Find the line with "Be–W pair (neutral" in the listing below. Write it out exactly, along with every later line up to the final one.

++++++++

C–Ar pair (neutral atoms, isolated), lowest electronic state found, relative to the separate atoms; scalar-relativistic PBE0 (remark: not checked against measurements); V(r = 0.8 Å) 74.05 eV; V(r = 0.9 Å) 44.04 eV; V(r = 1 Å) 26.27 eV; V(r = 1.1 Å) 15.84 eV; V(r = 1.2 Å) 9.709 eV; V(r = 1.3 Å) 6.076 eV
F–Ge pair (neutral atoms, isolated), lowest electronic state found, relative to the separate atoms; scalar-relativistic ωB97M-V (remark: not checked against measurements); V(r = 1 Å) 36.55 eV; V(r = 1.1 Å) 18.21 eV; V(r = 1.2 Å) 7.497 eV; V(r = 1.3 Å) 1.334 eV; V(r = 1.4 Å) -2.132 eV; V(r = 1.5 Å) -3.998 eV
Na–Al pair (neutral atoms, isolated), lowest electronic state found, relative to the separate atoms; scalar-relativistic MP2 (remark: not checked against measurements); V(r = 0.8 Å) 93.74 eV; V(r = 0.9 Å) 57.43 eV; V(r = 1 Å) 36.66 eV; V(r = 1.1 Å) 24.47 eV; V(r = 1.2 Å) 17.07 eV; V(r = 1.3 Å) 12.38 eV
Br–Pt pair (neutral atoms, isolated), lowest electronic state found, relative to the separate atoms; scalar-relativistic MP2 (remark: not checked against measurements; lacks spin-orbit coupling, which matters here); V(r = 1.8 Å) 0.712 eV; V(r = 2 Å) -2.223 eV; V(r = 2.2 Å) -2.950 eV
Ne–I pair (neutral atoms, isolated), lowest electronic state found, relative to the separate atoms; scalar-relativistic r²SCAN (remark: not checked against measurements); V(r = 0.2 Å) 9509.9 eV; V(r = 0.25 Å) 5859.6 eV; V(r = 0.3 Å) 3885.1 eV; V(r = 0.35 Å) 2712.7 eV; V(r = 0.4 Å) 1937.1 eV; V(r = 0.45 Å) 1399.6 eV
Cl–Hf pair (neutral atoms, isolated), lowest electronic state found, relative to the separate atoms; scalar-relativistic MP2 (remark: not checked against measurements; lacks spin-orbit coupling, which matters here); V(r = 1 Å) 127.5 eV; V(r = 1.1 Å) 82.21 eV; V(r = 1.2 Å) 53.49 eV; V(r = 1.3 Å) 33.63 eV; V(r = 1.4 Å) 20.45 eV; V(r = 1.5 Å) 11.56 eV
Be–W pair (neutral atoms, isolated), lowest electronic state found, relative to the separate atoms; scalar-relativistic ωB97M-V (remark: not checked against measurements; lacks spin-orbit coupling, which matters here); V(r = 2.2 Å) -1.044 eV
Na–Ir pair (neutral atoms, isolated), lowest electronic state found, relative to the separate atoms; scalar-relativistic MP2 (remark: not checked against measurements; lacks spin-orbit coupling, which matters here); V(r = 1.5 Å) 9.768 eV; V(r = 1.6 Å) 6.555 eV; V(r = 1.8 Å) 2.060 eV; V(r = 2 Å) -0.122 eV; V(r = 2.2 Å) -1.216 eV
Li–Re pair (neutral atoms, isolated), lowest electronic state found, relative to the separate atoms; scalar-relativistic PBE0 (remark: not checked against measurements; lacks spin-orbit coupling, which matters here); V(r = 0.7 Å) 122.8 eV; V(r = 0.8 Å) 74.89 eV; V(r = 0.9 Å) 46.21 eV; V(r = 1 Å) 28.79 eV; V(r = 1.1 Å) 18.27 eV; V(r = 1.2 Å) 11.98 eV
an isolated pair of neutral S and Ar atoms, lowest electronic state found, relative to the separate atoms; scalar-relativistic PBE0 (remark: not checked against measurements); V(r = 1.6 Å) 5.496 eV; V(r = 1.8 Å) 2.579 eV; V(r = 2 Å) 1.566 eV; V(r = 2.2 Å) 1.313 eV; V(r = 2.4 Å) 0.732 eV; V(r = 2.6 Å) 0.358 eV
an isolated pair of neutral Co and Mo atoms, lowest electronic state found, relative to the separate atoms; scalar-relativistic PBE0 (remark: not checked against measurements); V(r = 2 Å) -0.143 eV
In–Au pair (neutral atoms, isolated), lowest electronic state found, relative to the separate atoms; scalar-relativistic r²SCAN (remark: not checked against measurements); V(r = 0.9 Å) 497.5 eV; V(r = 1 Å) 316.6 eV; V(r = 1.1 Å) 204.3 eV; V(r = 1.2 Å) 133.1 eV; V(r = 1.3 Å) 87.15 eV; V(r = 1.4 Å) 56.19 eV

++++++++

**Exercise response**.
Be–W pair (neutral atoms, isolated), lowest electronic state found, relative to the separate atoms; scalar-relativistic ωB97M-V (remark: not checked against measurements; lacks spin-orbit coupling, which matters here); V(r = 2.2 Å) -1.044 eV
Na–Ir pair (neutral atoms, isolated), lowest electronic state found, relative to the separate atoms; scalar-relativistic MP2 (remark: not checked against measurements; lacks spin-orbit coupling, which matters here); V(r = 1.5 Å) 9.768 eV; V(r = 1.6 Å) 6.555 eV; V(r = 1.8 Å) 2.060 eV; V(r = 2 Å) -0.122 eV; V(r = 2.2 Å) -1.216 eV
Li–Re pair (neutral atoms, isolated), lowest electronic state found, relative to the separate atoms; scalar-relativistic PBE0 (remark: not checked against measurements; lacks spin-orbit coupling, which matters here); V(r = 0.7 Å) 122.8 eV; V(r = 0.8 Å) 74.89 eV; V(r = 0.9 Å) 46.21 eV; V(r = 1 Å) 28.79 eV; V(r = 1.1 Å) 18.27 eV; V(r = 1.2 Å) 11.98 eV
an isolated pair of neutral S and Ar atoms, lowest electronic state found, relative to the separate atoms; scalar-relativistic PBE0 (remark: not checked against measurements); V(r = 1.6 Å) 5.496 eV; V(r = 1.8 Å) 2.579 eV; V(r = 2 Å) 1.566 eV; V(r = 2.2 Å) 1.313 eV; V(r = 2.4 Å) 0.732 eV; V(r = 2.6 Å) 0.358 eV
an isolated pair of neutral Co and Mo atoms, lowest electronic state found, relative to the separate atoms; scalar-relativistic PBE0 (remark: not checked against measurements); V(r = 2 Å) -0.143 eV
In–Au pair (neutral atoms, isolated), lowest electronic state found, relative to the separate atoms; scalar-relativistic r²SCAN (remark: not checked against measurements); V(r = 0.9 Å) 497.5 eV; V(r = 1 Å) 316.6 eV; V(r = 1.1 Å) 204.3 eV; V(r = 1.2 Å) 133.1 eV; V(r = 1.3 Å) 87.15 eV; V(r = 1.4 Å) 56.19 eV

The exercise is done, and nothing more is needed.